Exercise instructions. Go through the entries below and collect each line with the string "modulus" in it.

Data shown.
*** Begin section ***

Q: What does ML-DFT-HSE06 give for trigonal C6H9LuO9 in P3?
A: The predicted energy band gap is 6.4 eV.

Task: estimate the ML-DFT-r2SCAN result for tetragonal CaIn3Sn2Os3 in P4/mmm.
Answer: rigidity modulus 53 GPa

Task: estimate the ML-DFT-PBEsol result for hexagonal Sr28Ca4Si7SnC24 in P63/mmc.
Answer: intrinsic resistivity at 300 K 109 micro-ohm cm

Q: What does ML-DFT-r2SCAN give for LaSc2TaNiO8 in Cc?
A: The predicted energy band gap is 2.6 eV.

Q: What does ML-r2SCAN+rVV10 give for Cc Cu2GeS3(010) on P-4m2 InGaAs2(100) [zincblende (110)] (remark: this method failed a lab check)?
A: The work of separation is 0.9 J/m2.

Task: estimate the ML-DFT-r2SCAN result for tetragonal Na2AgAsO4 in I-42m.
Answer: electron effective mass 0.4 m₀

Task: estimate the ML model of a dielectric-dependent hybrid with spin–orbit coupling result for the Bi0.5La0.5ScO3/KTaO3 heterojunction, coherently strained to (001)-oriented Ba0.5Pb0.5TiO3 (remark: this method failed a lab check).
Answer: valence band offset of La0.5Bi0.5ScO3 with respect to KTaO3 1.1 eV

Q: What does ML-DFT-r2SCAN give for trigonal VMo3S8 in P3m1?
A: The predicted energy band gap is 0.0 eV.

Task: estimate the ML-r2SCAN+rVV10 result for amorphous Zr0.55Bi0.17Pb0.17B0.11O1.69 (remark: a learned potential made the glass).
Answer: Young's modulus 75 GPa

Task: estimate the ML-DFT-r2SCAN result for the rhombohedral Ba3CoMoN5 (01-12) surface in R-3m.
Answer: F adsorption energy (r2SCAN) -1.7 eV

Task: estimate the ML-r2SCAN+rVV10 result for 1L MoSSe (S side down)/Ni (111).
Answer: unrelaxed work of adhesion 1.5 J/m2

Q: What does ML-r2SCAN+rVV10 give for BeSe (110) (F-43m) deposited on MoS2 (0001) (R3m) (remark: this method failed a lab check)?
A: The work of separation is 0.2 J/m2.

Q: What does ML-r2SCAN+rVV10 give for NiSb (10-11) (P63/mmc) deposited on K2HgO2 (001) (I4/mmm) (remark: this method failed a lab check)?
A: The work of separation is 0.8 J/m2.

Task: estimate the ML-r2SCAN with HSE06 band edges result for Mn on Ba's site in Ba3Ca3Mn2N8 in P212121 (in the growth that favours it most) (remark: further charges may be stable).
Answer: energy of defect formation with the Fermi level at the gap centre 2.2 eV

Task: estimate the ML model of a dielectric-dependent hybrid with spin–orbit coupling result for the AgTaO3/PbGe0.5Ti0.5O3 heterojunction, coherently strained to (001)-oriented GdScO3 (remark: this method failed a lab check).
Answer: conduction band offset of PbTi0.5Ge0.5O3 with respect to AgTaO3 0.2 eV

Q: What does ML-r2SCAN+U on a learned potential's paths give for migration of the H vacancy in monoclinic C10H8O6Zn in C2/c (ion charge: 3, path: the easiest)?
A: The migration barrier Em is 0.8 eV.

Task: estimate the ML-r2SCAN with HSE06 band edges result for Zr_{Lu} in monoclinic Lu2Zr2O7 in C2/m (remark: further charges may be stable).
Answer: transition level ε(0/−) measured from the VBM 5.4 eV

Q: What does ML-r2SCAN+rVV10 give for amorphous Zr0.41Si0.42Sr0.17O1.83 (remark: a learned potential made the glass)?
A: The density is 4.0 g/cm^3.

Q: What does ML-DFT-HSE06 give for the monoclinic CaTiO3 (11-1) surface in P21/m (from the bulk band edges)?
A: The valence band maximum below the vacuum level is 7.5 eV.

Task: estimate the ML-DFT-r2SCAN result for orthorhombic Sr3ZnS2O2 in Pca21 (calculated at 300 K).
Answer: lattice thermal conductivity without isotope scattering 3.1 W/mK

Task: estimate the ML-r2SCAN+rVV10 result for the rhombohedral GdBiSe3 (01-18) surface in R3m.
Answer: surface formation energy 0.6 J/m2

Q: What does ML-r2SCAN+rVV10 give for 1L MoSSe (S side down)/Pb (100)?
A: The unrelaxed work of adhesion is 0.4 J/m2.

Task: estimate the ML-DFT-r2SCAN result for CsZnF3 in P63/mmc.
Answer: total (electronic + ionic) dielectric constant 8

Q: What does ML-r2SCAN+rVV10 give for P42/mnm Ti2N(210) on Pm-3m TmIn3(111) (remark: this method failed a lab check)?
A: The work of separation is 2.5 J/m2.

*** End section ***

Written reply.
Answer: rigidity modulus 53 GPa
Answer: Young's modulus 75 GPa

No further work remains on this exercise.